» How to complete this task
Sort through the entries below and pull out lines containing the word "type".

╔══

Values estimated by a neural network for real and hypothetical materials:

* In0.5Ga0.5P/In0.625Al0.25Ga0.125As0.25P0.75 on Ge(110): ML-HSE06 + spin-orbit coupling (remark: this method failed a lab check) valence-band offset (In$_{0.5}$Ga$_{0.5}$P minus In$_{0.625}$Al$_{0.25}$Ga$_{0.125}$As$_{0.25}$P$_{0.75}$) -0.14 eV
* Zn2Fe2Dy [C2/m]: ML-DFT (r2SCAN) room-temperature resistivity 36.6 uOhm cm
* In$_{0.25}$Ga$_{0.75}$As$_{0.8125}$Sb$_{0.1875}$/InAlP (81.25% In) heterojunction, (001) orientation, at the in-plane lattice constant of Si$_{0.375}$Ge$_{0.625}$: ML-HSE06 + spin-orbit coupling (remark: this method failed a lab check) valence-band offset (In$_{0.25}$Ga$_{0.75}$As$_{0.8125}$Sb$_{0.1875}$ minus In$_{0.8125}$Al$_{0.1875}$P) 0.86 eV
* Ba$_2$HfO$_4$ [No. 139], V$_{Ba}$ migration, ion charge: 2, path: the easiest: ML-HSE06 on a learned potential's paths migration energy barrier 1.66 eV
* Co$_4$Sn$_3$Ge$_3$Te$_6$ [No. 148]: ML-DFT (r2SCAN) G 59 GPa
* amorphous Si50Al28Na22 oxide: ML-r²SCAN with HSE06's shift (remark: a learned potential made the glass; this method failed a lab check) predicted E$_{Tauc}$ 6.22 eV
* tetragonal W$_2$B(101)/cubic K$_2$Se(111) stack: ML-r²SCAN+rVV10 with HSE06 band edges (remark: this method failed a lab check) n-type Schottky barrier 0.07 eV
* HfIn$_2$ [No. 123]: ML-DFT (r2SCAN) G 46.6 GPa
* C11H11NO3S2 [P21], neutral O vacancy, O-rich: ML-DFT (r2SCAN) energy of formation 2.00 eV
* Zn$_6$Cd$_2$Hg$_3$GeS$_{12}$ [No. 121]: ML-DFT (PBEsol) bulk elastic modulus 65 GPa
* Cu$_3$Au(111) bonded to TiAl-terminated Ti$_3$AlC(001): ML-r²SCAN+rVV10 (remark: this method failed a lab check) work of separation (WoS) 3.05 J m⁻²
* glassy germanium-tellurium (55 at.% Ge and 45 at.% Te): ML-r²SCAN+rVV10 (remark: a learned potential made the glass) formation energy E$_f$ 0.10 eV atom⁻¹
* BeCd3Te4 [I-42m], (001) surface, from the bulk band edges: ML-r²SCAN+rVV10 ionization energy 5.20 eV
* amorphous Al45Sr27Hf15Nb13 oxynitride with 35% N: ML-r²SCAN+rVV10 (remark: a learned potential made the glass) mass per unit volume 4.87 g/cm³
* GeUS$_2$ [No. 15]: ML-r²SCAN+rVV10 m$_h$* 2.25 m_0
* MgGeAsP [No. 9], evaluated at temperature T = 300 K: ML-DFT (r2SCAN) monoisotopic lattice thermal conductivity 15.8 W/m-K
* Li$_2$AlLuS$_4$ [No. 82]: an ML model of a calculation of effective masses (r²SCAN on HSE06's structure, without spin-orbit coupling) mean hole effective mass m$_h$* 1.47 m_0
* RaLa2PtO5 [P4/mbm], temperature: 300: ML-DFT (r2SCAN) mean κ$_{lat}$ at room temperature with no phonon–isotope scattering (r2SCAN phonon BTE) 2.60 W/m-K
* hexagonal Ta$_2$GaC(0001) with a rhombohedral SrSn$_2$As$_2$(0001) overlayer: ML-r²SCAN+rVV10 (remark: this method failed a lab check) work of interfacial separation 1.99 J m⁻²
* Mn3PdGe3 [Pnma], (001) surface: ML-DFT (r2SCAN) electron work function 4.39 eV
* BaSb2F12 [P-1], Te on Sb's site, in the growth that favours it most: ML-r²SCAN+rVV10 with HSE06 band edges (remark: further charges may be stable) defect formation energy at mid-gap 0.13 eV
* H$_2$Mo$_2$O$_3$ [No. 166]: ML-r²SCAN+D4 G 55 GPa
* glassy Ta-Al-La-O (cation ratio Ta:Al:La = 59:30:11): ML-DFT (r2SCAN) (remark: a learned potential made the glass) energy of formation -3.08 eV atom⁻¹
* Fm-3m HfB12(111) on P-3m1 TiS2(0001): ML-r²SCAN+rVV10 with HSE06 band edges (remark: this method failed a lab check) n-type Schottky barrier 0.24 eV
* BaSi2O5 [C2/c], Cl on O's site, in the growth that favours it most: ML-r²SCAN with HSE06 band edges (remark: further charges may be stable) defect formation energy at mid-gap 1.06 eV
* Cs$_2$PdIBr$_6$ [No. 139]: ML-r²SCAN+rVV10 bulk elastic modulus 18.7 GPa
* amorphous Zr58Nb30Hf12 oxide: ML-DFT (r2SCAN) (remark: a learned potential made the glass) static relative permittivity 23.2
* NaFe$_2$As$_2$ [No. 139]: ML-DFT (r2SCAN) plasma frequency ω$_p$ 1.66 eV
* KEuGdH$_6$ [No. 2]: ML-DFT (r2SCAN) effective mass of electrons 1.12 m_0
* HgTaO$_2$N [No. 26]: ML-DFT (r2SCAN) electronic part of the relative permittivity (ε$_{el}$) 7.12
* Sr$_2$ScSbN$_4$ [No. 13]: ML-r²SCAN+rVV10 heat of formation -1.04 eV atom⁻¹
* Ga$_2$InAsSe$_3$ [No. 8]: ML-hybrid DFT (HSE06) predicted band-gap energy 1.15 eV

Estimates, from a fitted model

# ML-estimated thermal conductivity [W m⁻¹ K⁻¹]; ML-estimated energy of formation [eV per atom]; ML-estimated incompressibility [GPa]
Mg3(SeO3)3H2O | 1.99, -1.73, 51
SrAg2GeSe4 | 0.51, -0.77, 41
LiAlSi3O8 | 3.04, -3.17, 80
Bi2Ce6Rh | 1.02, -0.71, 43
CdGeTe3 | 0.64, -0.26, 31
HfAu5 | 26.2, -0.33, 160
RbBaZrF7 | 1.10, -3.92, 34
LiBa3SbO6 | 1.36, -2.63, 90
KBiTe2 | 0.78, -0.61, 28
Na2MgIn0.8Ga0.2F7 | 2.13, -3.18, 57
Tl0.68Ag0.3InTe1.56Se0.44 | 0.307, -0.40, 25
NdRu4As12 (space group #204) | 3.20, -0.49, 130
Mg3Ge2Te6 | 1.36, -0.61, 31
SnTeS3 | 1.16, -0.29, 29
TaBeBr | 16.5, -0.69, 44
TiH4 | 14.7, -0.17, 69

╚══

» Result below
* tetragonal W$_2$B(101)/cubic K$_2$Se(111) stack: ML-r²SCAN+rVV10 with HSE06 band edges (remark: this method failed a lab check) n-type Schottky barrier 0.07 eV
* Fm-3m HfB12(111) on P-3m1 TiS2(0001): ML-r²SCAN+rVV10 with HSE06 band edges (remark: this method failed a lab check) n-type Schottky barrier 0.24 eV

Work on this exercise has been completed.